WHAT THE TASK REQUIRES: In the listing below, locate the lines bearing the word "with". Copy every one of them.

TASK INPUTS:
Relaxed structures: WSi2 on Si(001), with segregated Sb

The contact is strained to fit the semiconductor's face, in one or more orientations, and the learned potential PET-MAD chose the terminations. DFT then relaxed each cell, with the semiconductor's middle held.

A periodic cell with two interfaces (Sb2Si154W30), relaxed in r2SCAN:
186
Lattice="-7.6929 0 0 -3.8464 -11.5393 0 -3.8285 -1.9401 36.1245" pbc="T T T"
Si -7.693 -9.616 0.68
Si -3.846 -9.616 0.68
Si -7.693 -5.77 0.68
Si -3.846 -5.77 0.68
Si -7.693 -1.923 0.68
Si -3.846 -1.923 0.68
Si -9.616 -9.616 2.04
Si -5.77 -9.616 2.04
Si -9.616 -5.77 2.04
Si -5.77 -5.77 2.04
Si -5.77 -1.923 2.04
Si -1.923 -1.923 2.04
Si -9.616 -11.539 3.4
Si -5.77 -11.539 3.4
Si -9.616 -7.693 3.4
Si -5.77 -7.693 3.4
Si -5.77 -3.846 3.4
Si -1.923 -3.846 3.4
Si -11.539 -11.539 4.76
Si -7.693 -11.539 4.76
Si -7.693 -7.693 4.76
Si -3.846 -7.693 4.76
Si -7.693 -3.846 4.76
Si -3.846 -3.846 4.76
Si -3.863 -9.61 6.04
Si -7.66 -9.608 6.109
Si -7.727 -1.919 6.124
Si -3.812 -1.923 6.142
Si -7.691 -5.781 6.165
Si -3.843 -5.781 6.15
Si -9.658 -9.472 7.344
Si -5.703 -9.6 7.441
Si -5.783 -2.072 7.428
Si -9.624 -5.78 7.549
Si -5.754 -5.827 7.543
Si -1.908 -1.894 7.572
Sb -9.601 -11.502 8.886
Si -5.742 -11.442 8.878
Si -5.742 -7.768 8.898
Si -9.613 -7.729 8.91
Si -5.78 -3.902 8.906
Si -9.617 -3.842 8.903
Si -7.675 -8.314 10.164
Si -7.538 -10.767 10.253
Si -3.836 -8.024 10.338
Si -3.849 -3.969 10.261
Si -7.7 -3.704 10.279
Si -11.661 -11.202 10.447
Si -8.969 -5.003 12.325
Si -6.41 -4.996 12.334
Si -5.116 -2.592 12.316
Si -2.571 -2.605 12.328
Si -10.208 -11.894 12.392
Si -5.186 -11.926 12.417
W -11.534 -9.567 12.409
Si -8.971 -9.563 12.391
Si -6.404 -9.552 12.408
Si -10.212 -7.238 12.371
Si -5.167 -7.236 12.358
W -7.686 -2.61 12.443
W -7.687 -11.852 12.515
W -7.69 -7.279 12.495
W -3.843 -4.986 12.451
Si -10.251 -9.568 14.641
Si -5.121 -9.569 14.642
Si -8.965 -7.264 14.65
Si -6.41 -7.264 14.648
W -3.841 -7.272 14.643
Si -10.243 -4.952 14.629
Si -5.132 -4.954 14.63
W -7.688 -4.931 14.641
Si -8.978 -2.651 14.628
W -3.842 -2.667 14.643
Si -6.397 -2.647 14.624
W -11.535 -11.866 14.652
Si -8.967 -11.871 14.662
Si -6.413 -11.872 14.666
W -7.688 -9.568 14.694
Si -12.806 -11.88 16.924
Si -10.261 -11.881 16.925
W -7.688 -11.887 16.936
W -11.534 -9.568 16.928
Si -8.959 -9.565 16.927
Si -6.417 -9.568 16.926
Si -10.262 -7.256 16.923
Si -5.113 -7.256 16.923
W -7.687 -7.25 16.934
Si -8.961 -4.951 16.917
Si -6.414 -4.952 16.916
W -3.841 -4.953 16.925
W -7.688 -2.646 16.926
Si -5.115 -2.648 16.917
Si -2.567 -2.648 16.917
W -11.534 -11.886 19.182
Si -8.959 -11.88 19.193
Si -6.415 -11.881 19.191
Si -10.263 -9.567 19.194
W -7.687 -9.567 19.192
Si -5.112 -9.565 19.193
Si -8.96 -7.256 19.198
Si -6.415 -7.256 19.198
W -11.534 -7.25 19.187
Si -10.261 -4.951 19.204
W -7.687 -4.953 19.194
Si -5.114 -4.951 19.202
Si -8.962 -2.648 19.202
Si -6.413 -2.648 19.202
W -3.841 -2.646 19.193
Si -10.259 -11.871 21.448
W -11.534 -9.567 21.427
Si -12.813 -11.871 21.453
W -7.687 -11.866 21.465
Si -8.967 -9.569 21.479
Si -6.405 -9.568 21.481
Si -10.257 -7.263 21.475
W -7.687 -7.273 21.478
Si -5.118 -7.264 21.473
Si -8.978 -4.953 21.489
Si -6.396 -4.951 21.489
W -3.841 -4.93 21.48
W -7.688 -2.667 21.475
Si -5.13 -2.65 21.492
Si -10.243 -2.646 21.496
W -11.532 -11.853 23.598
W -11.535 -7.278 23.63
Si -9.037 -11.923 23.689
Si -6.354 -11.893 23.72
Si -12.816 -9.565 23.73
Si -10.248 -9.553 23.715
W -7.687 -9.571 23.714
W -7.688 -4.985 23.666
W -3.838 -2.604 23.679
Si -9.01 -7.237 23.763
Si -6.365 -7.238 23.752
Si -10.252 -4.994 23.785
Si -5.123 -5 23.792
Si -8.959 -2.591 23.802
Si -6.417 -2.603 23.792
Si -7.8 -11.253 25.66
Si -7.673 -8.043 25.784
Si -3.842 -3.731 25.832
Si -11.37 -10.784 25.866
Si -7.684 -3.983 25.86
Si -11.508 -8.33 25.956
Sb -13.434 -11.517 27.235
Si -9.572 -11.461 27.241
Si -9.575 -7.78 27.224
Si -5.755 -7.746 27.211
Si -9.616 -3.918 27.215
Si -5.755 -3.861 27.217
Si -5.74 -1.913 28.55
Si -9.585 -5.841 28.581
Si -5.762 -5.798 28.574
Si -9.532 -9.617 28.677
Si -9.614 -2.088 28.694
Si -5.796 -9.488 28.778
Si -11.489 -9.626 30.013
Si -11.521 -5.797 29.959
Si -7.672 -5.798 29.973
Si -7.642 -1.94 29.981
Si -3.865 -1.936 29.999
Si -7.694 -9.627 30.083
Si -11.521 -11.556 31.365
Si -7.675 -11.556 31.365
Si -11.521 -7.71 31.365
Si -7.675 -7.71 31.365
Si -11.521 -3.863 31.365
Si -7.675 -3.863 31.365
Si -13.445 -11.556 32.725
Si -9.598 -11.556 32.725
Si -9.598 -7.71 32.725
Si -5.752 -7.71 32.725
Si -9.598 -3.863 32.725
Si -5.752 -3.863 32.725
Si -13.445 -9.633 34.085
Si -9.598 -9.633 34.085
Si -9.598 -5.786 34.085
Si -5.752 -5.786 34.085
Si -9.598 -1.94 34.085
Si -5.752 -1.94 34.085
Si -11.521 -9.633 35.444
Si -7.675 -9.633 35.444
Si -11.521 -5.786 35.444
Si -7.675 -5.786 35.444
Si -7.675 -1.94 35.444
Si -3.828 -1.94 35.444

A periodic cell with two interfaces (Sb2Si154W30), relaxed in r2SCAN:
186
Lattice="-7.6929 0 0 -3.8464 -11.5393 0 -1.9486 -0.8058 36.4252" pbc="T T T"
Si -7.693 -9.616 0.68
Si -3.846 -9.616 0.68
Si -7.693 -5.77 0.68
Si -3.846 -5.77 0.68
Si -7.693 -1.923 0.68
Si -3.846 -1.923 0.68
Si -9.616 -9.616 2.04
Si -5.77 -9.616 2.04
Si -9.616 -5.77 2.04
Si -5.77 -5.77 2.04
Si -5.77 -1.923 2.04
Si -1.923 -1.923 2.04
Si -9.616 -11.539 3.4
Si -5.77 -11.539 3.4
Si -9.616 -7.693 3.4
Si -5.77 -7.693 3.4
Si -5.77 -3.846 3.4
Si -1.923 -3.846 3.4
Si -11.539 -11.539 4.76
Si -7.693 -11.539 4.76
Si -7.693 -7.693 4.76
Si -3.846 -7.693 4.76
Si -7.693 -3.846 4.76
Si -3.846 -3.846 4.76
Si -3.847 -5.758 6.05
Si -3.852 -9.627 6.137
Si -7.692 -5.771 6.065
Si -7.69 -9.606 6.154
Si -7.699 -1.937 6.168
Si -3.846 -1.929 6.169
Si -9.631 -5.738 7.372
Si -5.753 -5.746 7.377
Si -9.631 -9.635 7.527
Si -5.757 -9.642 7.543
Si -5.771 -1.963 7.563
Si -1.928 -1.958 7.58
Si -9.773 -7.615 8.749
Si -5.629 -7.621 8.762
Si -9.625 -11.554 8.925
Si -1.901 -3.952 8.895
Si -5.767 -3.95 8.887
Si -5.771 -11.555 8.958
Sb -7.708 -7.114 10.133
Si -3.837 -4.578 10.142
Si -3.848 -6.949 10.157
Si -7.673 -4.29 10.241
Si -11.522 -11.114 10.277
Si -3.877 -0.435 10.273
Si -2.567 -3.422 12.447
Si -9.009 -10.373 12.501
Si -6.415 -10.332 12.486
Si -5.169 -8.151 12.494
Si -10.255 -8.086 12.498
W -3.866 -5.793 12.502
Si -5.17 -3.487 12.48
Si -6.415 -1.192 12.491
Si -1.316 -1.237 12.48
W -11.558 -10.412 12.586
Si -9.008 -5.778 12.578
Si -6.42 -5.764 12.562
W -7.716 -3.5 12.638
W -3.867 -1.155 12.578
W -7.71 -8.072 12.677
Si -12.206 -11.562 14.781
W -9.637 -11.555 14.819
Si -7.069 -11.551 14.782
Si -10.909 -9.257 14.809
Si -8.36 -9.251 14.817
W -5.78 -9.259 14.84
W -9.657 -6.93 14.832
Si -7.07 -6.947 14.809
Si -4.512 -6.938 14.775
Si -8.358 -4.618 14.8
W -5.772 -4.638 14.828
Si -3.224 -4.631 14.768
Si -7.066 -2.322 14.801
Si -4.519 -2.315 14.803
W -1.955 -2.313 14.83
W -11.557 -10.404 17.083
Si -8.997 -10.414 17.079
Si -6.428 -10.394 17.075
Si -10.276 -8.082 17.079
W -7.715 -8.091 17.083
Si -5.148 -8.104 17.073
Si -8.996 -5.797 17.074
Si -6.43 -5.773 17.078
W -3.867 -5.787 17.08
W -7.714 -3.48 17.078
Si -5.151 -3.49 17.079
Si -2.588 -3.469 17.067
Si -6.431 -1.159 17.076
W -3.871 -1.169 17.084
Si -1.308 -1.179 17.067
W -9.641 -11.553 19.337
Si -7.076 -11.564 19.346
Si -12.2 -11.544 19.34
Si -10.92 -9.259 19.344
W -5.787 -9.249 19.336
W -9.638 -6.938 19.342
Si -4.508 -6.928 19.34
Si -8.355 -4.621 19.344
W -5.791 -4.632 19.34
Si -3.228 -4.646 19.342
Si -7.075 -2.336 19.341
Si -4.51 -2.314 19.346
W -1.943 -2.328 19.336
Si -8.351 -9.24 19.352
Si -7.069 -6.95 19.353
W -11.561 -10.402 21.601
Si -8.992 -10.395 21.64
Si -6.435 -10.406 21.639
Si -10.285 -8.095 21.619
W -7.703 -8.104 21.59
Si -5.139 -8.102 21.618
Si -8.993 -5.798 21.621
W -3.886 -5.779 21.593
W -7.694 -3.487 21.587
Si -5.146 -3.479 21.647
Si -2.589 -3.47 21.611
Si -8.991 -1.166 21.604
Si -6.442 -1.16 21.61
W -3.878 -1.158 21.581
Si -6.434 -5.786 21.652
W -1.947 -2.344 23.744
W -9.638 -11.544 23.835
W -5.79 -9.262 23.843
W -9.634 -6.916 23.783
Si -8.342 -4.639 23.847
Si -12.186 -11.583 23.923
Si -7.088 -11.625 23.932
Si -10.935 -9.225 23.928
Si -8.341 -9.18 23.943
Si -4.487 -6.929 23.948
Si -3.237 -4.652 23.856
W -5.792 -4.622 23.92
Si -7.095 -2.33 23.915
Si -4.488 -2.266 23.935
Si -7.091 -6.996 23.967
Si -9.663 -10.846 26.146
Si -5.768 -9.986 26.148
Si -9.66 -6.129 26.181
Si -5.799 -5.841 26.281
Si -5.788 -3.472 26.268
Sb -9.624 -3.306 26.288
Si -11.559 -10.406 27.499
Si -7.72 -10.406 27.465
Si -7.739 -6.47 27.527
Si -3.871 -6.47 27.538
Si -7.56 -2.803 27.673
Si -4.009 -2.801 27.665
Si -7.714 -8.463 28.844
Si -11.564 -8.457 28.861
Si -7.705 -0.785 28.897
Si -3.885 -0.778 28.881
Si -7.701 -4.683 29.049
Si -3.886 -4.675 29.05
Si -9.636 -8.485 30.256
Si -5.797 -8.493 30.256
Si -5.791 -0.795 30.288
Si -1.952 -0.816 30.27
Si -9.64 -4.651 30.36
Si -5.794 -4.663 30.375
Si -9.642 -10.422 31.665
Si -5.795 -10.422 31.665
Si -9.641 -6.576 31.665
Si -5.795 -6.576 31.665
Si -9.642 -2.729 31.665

ANSWER SECTION:
Relaxed structures: WSi2 on Si(001), with segregated Sb
The contact is strained to fit the semiconductor's face, in one or more orientations, and the learned potential PET-MAD chose the terminations. DFT then relaxed each cell, with the semiconductor's middle held.
A periodic cell with two interfaces (Sb2Si154W30), relaxed in r2SCAN:
A periodic cell with two interfaces (Sb2Si154W30), relaxed in r2SCAN:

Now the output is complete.